■ Work to be completed ■
Note each line of the entries that includes "energy". Then copy those lines.

Data records
A fitted model's guesses for materials that may not exist.

formula; space group; functional; remark; ω_max(Γ) [1/cm]
SrBr2·2H2O; C2/c; ML-r2SCANh; without LO-TO splitting; 3702
tetragonal Ba5NiO2 (barium nickel oxide); P-42_1m, no. 113; ML-DFT (r2SCAN); without LO-TO splitting; 303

Output of a DFT surrogate:

Compound, Space group, Case, Theory, Remark, Result
MgVSe2, "C2/c, monoclinic", -, ML-HSE06, -, estimated Eg 2.62 eV
Ba4ZnNi2O8, "P4_2/mmc, tetragonal", "one nickel and one zinc atom with their lattice sites swapped, charge: 0", ML-r2SCAN, -, formation energy of a close antisite pair 0.79 eV
Fe3InGe2(20-21) surface, "P6/mmm, hexagonal", -, ML-r2SCAN, -, work function φ 4.38 eV
Ca2Pt4Ga3Sn, P-4m2, -, ML-r2SCAN, -, estimated Eg 0.00 eV
Ag2InAlTe4, "I-4, tetragonal", Ti_Al, ML-r2SCAN+rVV10 with HSE06 band edges, further charges may be stable, trap level Et − Ev (1+/0) 0.49 eV
RbCuVCl6, "C2, monoclinic", -, ML-r2SCAN+U+rVV10, -, effective mass of holes 11.8 m_e
Mg5Pt6Ge, "Cmmm, orthorhombic", -, ML-r2SCAN, -, plasma frequency ωp 6.03 eV
a-(SiO2)0.58(Sc2O3)0.183(SrO)0.237, -, -, ML-r2SCAN, a learned potential made the glass, ΔE_form -3.27 eV atom⁻¹
CaS3, P-421m, Ca vacancy, ML-HSE06, further charges may be stable, trap level Et − Ev (0/1-) 0.44 eV
amorphous Hf45Ti28Ge16La11 oxide, -, -, ML-r2SCAN, a learned potential made the glass, low-frequency dielectric constant 19.2
"cubic InSb(110)/orthorhombic Sr3P4(100) interface, fit 3", -, -, ML-r2SCAN+rVV10, this method failed a lab check, W_sep 0.80 J/m2
LiMgAlMo3O12, P-1, -, ML-r2SCAN, -, "isotope-pure κph at T = 300 K, averaged over directions (BTE, r2SCAN) 1.52 W/m·K"
Pb4TiO6, "Cc, monoclinic", Ru_Ti, "an ML model of the study of a defect (r2SCAN, against HSE06's band edges)", further charges may be stable, defect formation energy at mid-gap under the most favorable growth conditions 0.97 eV
BaAg2S2, "Immm, orthorhombic", H_i, ML-DD-RSH-CAM, further charges may be stable, trap level Et − Ev (1+/0) 1.91 eV
BaCa3Mg8N8, "P2_1, monoclinic", -, ML-r2SCAN+rVV10, -, ΔEf -0.94 eV atom⁻¹
amorphous Al71Ni19Si10 oxide, -, -, ML-r2SCAN with HSE06's shift, a learned potential made the glass; this method failed a lab check, estimated Tauc-plot optical bandgap 4.82 eV
VRhIrGa, R3m, -, ML-r2SCAN, -, plasma frequency ωp 2.04 eV
Pt(111) on top of orthorhombic perovskite-type LaInO3(010), -, -, ML-r2SCAN+rVV10 with HSE06 band edges, -, Ec − EF at the interface 2.47 eV
B5Sb5H18C6Se2, "P1, triclinic", -, ML-r2SCAN+rVV10, -, ΔEf -0.07 eV atom⁻¹
a-Al0.54Ta0.31Y0.15O0.98N0.55, -, -, an ML model of a learned potential, -, mass per unit volume 5.43 g/cm^3
Fe2AuAl3, P4/mmm, -, ML-r2SCAN, -, plasma frequency ωp 3.67 eV
a-Si0.88Al0.12O1.01N0.62, -, -, an ML model of a learned potential, -, mass per unit volume 2.65 g/cm^3
LaTiO3Br, "C2/m, monoclinic", -, ML-r2SCAN, -, electron band mass 9.0 m_e
CuCd2InS4, "I-42m, tetragonal", -, ML-HSE06, -, estimated Eg 1.49 eV
a-SiO2/a-HfO2 interface with Ti–Lu oxide interlayer (cation ratio 75:25), -, -, ML-r2SCAN, a learned potential made the glass; this method failed a lab check; the HfO2 is largely crystalline, shift in threshold voltage -0.063 V
Sc2ZrTiO, P4/mmm, -, ML-r2SCAN, -, plasma frequency ωp 2.21 eV
Cs2TeSe3, "P2_1/c, monoclinic", "neutral V_Se, in the selenium-rich limit", ML-r2SCAN, -, E_f 0.90 eV
Pd(001) on top of olivine-type BeAl2O4(100), -, -, ML-r2SCAN+rVV10, this method failed a lab check, W_sep 1.75 J/m2
Sr2HfTi8O20, I422, (111) surface, ML-r2SCAN, -, ionisation energy 6.69 eV
Zn2NiSn2As2Pd7, "Imma, orthorhombic", -, ML-r2SCAN, -, plasma frequency ωp 3.90 eV
Cs4SBr2, "I4_1/amd, tetragonal", -, ML-r2SCAN+rVV10, -, ΔEf -1.65 eV atom⁻¹
a-Ga25Ge30Se45 (at.%), -, -, ML-r2SCAN+rVV10, a learned potential made the glass, Young's modulus 46.4 GPa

■ Task solution ■
Ba4ZnNi2O8, "P4_2/mmc, tetragonal", "one nickel and one zinc atom with their lattice sites swapped, charge: 0", ML-r2SCAN, -, formation energy of a close antisite pair 0.79 eV
Pb4TiO6, "Cc, monoclinic", Ru_Ti, "an ML model of the study of a defect (r2SCAN, against HSE06's band edges)", further charges may be stable, defect formation energy at mid-gap under the most favorable growth conditions 0.97 eV
Sr2HfTi8O20, I422, (111) surface, ML-r2SCAN, -, ionisation energy 6.69 eV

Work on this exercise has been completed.